**THE PROBLEM:** For the records below, tally the lines that contain "external" and give only that number.

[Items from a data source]
:::
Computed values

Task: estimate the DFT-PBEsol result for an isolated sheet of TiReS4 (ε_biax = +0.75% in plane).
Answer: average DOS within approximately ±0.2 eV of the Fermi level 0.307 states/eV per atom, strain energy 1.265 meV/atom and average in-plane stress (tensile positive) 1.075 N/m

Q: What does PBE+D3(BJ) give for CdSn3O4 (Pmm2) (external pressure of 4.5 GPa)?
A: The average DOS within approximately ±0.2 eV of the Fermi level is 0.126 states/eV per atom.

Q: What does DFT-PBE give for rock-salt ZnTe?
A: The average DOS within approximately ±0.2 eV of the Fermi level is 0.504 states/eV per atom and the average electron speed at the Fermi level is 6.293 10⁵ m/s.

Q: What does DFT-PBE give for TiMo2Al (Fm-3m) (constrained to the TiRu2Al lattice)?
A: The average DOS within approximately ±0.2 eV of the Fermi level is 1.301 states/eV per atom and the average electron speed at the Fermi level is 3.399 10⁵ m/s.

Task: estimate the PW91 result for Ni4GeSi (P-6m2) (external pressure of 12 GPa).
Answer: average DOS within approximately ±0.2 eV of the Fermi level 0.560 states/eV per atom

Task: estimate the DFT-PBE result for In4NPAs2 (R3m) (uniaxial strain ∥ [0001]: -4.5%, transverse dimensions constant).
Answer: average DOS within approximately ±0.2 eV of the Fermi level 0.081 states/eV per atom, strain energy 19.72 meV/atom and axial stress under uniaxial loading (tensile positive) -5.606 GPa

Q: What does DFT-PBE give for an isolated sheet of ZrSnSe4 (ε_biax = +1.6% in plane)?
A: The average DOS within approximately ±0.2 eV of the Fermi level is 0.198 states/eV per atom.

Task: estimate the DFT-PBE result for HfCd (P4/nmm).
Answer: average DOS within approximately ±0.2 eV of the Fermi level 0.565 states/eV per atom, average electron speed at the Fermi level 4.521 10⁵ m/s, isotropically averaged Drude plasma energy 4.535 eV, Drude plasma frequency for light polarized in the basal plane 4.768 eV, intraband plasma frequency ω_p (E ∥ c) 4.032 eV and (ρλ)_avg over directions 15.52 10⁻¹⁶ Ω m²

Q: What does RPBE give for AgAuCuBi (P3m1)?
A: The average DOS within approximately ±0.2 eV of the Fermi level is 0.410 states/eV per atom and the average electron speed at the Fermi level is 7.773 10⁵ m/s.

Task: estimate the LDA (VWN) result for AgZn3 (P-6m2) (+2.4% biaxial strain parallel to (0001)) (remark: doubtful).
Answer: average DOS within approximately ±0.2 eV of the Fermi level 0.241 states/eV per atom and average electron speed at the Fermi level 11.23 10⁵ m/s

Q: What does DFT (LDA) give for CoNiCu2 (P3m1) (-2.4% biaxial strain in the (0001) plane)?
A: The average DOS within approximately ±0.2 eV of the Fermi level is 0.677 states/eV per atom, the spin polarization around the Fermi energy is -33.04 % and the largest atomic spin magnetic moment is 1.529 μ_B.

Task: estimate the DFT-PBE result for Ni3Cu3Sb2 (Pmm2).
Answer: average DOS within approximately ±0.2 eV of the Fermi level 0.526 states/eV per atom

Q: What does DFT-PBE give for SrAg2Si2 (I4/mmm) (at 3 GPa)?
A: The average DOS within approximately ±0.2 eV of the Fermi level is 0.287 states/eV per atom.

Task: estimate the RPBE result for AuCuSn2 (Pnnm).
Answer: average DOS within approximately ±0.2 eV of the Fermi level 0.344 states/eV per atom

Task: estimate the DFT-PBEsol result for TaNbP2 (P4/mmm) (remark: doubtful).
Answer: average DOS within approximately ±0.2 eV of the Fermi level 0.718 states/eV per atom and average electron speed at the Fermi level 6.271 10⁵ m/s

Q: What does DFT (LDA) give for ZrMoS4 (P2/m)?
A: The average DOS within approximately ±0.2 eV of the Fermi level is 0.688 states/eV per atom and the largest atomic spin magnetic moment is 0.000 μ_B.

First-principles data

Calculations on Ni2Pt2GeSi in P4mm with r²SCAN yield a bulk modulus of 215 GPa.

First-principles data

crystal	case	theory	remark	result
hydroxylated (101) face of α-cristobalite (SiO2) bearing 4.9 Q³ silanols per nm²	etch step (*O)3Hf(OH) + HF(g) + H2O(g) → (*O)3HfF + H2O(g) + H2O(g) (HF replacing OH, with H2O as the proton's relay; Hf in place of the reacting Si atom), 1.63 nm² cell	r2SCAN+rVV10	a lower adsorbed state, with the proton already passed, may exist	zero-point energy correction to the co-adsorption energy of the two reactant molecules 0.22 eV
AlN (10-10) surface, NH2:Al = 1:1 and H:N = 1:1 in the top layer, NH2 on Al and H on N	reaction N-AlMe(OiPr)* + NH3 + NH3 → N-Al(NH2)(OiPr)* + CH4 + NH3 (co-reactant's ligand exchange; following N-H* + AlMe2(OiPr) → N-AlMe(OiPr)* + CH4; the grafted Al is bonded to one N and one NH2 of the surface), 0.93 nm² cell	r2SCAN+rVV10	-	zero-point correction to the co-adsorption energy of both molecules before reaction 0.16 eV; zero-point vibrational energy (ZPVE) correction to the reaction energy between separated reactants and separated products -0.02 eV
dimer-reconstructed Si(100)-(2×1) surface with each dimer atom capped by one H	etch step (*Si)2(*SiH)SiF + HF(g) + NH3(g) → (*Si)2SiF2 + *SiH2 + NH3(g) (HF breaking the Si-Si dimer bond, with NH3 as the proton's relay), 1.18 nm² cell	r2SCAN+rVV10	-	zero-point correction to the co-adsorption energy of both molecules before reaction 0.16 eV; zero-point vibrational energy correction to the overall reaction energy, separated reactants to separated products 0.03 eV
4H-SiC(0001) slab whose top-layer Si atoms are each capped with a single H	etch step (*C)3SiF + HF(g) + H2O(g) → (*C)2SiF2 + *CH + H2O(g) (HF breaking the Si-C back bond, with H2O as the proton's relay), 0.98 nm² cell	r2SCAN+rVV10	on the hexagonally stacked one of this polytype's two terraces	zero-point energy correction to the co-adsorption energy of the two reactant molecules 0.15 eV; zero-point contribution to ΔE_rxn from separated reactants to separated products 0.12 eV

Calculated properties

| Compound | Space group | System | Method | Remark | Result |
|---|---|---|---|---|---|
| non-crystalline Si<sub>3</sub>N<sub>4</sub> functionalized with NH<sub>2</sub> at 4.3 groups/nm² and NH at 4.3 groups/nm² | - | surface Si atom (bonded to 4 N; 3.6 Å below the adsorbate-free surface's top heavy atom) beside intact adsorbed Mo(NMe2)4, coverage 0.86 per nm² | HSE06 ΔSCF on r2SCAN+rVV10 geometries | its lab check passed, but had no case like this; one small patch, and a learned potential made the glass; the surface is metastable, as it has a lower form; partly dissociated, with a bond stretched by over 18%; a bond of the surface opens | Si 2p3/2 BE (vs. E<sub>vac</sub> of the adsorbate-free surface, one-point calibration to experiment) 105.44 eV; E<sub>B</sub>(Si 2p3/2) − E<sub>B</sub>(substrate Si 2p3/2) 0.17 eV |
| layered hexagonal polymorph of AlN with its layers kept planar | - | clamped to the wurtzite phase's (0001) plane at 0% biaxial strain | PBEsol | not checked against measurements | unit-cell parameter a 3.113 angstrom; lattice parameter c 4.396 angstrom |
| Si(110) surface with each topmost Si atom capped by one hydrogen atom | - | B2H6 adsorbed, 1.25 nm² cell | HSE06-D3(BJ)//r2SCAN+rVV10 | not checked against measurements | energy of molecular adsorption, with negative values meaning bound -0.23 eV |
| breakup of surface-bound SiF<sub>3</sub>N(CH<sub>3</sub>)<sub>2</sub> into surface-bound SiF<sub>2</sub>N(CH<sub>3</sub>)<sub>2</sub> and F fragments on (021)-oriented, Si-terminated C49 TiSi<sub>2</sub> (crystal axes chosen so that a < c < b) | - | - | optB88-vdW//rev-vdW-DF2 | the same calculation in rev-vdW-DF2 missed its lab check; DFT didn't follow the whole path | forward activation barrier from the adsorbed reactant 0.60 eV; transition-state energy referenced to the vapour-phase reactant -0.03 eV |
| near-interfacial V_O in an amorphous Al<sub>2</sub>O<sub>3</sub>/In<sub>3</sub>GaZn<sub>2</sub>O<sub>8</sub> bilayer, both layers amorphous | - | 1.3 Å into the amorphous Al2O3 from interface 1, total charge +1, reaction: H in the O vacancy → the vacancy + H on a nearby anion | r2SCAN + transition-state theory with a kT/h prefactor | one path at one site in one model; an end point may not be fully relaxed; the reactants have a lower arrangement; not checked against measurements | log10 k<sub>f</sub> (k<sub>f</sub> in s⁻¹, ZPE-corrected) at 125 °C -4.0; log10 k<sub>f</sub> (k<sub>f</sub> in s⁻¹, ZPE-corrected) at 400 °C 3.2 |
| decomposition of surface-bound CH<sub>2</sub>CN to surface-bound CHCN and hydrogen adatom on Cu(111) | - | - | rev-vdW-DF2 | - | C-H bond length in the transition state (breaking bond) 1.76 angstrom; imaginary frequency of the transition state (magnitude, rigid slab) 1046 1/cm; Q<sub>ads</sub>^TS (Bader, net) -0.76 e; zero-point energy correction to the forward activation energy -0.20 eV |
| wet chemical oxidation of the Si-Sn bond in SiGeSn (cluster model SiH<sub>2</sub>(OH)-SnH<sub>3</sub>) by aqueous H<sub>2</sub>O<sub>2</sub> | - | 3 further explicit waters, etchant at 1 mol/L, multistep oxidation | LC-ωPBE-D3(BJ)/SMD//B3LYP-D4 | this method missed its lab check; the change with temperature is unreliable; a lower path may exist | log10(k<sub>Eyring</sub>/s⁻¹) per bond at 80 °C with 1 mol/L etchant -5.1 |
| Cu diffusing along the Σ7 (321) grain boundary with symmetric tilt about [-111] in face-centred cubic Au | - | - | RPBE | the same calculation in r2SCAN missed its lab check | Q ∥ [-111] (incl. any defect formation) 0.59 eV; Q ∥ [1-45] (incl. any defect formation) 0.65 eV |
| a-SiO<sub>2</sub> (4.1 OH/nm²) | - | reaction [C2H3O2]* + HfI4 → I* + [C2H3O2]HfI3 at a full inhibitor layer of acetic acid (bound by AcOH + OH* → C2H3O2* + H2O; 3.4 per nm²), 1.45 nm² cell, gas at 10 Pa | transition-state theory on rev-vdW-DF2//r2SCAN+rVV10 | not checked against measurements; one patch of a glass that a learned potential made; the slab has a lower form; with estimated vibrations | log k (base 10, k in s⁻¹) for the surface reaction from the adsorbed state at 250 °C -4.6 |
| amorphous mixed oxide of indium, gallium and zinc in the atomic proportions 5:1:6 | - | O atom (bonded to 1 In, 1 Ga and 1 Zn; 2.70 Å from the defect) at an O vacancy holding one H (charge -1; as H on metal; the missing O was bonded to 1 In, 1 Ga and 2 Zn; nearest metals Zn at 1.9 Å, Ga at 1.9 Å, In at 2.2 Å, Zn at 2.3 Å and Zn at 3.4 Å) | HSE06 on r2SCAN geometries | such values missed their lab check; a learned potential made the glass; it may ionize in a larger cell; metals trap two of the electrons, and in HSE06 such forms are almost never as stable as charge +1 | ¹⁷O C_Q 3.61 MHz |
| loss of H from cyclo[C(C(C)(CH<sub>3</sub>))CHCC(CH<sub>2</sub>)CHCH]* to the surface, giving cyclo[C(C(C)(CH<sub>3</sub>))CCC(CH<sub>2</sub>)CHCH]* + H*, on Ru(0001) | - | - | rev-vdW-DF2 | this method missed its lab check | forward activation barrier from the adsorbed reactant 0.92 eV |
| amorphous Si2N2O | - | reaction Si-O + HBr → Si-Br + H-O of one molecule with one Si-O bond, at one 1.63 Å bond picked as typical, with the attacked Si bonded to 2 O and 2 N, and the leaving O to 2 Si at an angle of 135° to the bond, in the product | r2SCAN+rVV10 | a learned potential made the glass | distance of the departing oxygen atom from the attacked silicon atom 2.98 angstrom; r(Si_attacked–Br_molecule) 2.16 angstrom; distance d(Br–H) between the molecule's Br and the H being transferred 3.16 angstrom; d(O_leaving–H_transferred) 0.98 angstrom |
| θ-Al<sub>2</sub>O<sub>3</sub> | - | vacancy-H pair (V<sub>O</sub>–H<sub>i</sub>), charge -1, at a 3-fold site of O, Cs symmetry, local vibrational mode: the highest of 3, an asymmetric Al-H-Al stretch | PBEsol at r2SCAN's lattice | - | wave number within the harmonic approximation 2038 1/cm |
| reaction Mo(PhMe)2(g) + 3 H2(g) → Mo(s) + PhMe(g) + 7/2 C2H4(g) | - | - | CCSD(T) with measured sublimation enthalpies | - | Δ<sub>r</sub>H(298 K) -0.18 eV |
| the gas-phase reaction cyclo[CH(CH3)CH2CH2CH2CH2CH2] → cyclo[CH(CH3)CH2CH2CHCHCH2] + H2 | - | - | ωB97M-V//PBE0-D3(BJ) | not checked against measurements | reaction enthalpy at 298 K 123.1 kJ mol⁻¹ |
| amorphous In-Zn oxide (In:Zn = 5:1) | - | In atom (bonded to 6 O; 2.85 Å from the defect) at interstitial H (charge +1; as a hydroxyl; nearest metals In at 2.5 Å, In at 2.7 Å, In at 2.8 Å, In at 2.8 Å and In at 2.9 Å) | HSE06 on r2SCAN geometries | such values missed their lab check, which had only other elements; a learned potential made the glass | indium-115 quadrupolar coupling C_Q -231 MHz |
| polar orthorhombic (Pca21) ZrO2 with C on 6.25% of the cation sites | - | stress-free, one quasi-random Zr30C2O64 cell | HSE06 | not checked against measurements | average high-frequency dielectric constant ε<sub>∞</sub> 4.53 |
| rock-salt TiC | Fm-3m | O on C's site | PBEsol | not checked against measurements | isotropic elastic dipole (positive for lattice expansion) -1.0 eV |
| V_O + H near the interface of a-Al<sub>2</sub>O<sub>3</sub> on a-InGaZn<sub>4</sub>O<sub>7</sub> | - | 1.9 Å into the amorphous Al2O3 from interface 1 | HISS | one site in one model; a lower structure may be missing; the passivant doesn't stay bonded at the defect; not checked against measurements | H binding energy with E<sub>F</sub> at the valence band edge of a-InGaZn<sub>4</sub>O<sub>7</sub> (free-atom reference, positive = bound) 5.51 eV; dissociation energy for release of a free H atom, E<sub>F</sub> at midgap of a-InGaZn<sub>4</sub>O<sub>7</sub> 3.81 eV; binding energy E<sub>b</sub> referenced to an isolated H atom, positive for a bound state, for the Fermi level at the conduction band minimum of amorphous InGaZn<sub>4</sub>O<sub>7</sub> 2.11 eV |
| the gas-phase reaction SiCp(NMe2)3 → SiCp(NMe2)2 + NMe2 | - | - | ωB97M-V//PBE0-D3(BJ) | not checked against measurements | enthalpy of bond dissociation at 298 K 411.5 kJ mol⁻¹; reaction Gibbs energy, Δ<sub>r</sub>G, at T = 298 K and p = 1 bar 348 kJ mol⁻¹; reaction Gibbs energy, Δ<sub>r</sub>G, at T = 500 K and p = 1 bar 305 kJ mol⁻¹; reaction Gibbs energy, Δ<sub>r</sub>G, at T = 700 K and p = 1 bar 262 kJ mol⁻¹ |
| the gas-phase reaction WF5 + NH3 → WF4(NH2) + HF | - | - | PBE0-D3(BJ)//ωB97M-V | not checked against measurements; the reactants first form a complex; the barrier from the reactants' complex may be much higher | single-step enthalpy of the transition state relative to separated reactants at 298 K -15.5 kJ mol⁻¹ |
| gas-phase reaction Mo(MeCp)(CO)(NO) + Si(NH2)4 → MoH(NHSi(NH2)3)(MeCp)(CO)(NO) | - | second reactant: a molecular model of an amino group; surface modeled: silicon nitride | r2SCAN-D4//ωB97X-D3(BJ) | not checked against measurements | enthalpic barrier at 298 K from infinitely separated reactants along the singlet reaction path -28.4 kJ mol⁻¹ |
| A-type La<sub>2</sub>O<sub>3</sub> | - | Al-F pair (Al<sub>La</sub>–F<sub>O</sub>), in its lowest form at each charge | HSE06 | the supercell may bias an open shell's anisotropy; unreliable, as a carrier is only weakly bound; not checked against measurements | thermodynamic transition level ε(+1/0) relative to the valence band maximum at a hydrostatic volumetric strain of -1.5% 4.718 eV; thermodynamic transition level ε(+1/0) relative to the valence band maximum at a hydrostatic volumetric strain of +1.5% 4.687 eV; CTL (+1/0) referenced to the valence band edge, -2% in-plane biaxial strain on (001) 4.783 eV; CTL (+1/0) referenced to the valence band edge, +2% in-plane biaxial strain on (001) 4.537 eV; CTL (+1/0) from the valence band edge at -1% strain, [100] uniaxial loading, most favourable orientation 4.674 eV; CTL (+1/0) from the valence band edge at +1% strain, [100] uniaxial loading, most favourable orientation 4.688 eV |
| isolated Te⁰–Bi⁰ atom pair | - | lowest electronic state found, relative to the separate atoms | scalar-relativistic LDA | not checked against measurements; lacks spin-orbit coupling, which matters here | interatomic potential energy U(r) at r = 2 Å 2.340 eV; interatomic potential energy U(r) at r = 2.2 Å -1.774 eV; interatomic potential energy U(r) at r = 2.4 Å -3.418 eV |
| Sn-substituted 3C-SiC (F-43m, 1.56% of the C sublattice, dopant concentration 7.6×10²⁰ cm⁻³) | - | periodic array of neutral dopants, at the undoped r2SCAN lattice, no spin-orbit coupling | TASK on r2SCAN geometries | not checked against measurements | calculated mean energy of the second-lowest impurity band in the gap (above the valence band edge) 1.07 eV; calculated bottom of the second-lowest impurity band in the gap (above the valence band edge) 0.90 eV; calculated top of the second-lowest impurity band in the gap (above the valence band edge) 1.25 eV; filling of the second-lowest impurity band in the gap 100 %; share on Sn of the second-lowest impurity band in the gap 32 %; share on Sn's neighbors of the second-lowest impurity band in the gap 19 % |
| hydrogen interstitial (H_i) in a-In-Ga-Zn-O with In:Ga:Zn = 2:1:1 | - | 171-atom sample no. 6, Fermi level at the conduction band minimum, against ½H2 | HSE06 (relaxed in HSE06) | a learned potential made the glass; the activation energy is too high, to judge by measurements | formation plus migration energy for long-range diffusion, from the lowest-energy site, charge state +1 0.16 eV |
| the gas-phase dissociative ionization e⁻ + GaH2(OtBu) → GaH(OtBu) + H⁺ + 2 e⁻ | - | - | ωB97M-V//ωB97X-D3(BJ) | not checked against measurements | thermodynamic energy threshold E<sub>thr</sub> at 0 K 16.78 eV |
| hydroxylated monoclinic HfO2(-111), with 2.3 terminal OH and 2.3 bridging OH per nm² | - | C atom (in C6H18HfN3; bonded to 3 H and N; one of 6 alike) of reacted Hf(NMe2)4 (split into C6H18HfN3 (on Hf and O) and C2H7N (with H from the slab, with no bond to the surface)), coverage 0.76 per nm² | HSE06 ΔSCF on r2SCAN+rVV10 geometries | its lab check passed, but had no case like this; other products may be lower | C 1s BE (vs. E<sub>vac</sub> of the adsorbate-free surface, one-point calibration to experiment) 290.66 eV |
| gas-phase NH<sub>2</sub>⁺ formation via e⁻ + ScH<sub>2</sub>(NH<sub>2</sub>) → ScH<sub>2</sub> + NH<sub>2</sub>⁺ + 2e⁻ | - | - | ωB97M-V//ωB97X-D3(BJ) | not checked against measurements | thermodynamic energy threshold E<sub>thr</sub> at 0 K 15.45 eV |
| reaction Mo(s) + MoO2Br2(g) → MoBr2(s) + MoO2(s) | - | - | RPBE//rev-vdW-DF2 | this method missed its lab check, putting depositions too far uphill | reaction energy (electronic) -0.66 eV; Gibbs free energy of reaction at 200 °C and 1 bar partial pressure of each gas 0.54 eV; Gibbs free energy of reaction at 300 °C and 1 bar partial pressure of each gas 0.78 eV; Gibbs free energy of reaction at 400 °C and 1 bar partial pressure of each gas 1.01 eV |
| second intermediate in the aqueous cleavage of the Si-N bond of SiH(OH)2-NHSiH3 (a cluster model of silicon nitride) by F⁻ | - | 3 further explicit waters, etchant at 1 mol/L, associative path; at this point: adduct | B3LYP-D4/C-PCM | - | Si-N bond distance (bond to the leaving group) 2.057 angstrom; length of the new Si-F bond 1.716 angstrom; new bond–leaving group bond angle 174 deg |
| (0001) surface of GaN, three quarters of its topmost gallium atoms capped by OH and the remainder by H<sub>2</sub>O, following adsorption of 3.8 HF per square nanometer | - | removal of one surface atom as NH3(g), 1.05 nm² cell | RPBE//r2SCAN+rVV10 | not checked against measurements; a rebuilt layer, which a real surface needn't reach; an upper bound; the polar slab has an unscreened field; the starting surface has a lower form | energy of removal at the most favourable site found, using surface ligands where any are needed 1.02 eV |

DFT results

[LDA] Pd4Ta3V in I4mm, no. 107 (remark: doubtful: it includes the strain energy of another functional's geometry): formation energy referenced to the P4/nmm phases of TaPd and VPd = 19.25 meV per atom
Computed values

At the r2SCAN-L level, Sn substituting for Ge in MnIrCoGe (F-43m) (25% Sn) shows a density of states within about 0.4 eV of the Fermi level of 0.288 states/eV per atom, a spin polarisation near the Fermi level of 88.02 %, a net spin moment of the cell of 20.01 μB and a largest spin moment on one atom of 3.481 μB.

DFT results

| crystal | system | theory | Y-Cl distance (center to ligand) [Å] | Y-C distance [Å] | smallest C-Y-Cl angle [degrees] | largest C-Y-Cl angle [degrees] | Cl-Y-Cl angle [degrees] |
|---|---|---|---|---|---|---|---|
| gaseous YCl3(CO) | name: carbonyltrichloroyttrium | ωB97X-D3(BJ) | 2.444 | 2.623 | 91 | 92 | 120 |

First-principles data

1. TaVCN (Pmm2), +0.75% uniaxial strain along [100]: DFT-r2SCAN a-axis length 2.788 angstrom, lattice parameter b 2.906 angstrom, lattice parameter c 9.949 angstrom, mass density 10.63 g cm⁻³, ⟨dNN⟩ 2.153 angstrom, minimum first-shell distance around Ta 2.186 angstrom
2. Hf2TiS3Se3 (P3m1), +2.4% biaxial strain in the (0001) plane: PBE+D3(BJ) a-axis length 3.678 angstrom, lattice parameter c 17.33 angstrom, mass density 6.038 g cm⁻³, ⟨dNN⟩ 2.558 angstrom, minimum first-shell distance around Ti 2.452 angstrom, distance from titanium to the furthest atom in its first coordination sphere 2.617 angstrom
:::
**THE ANSWER:** 2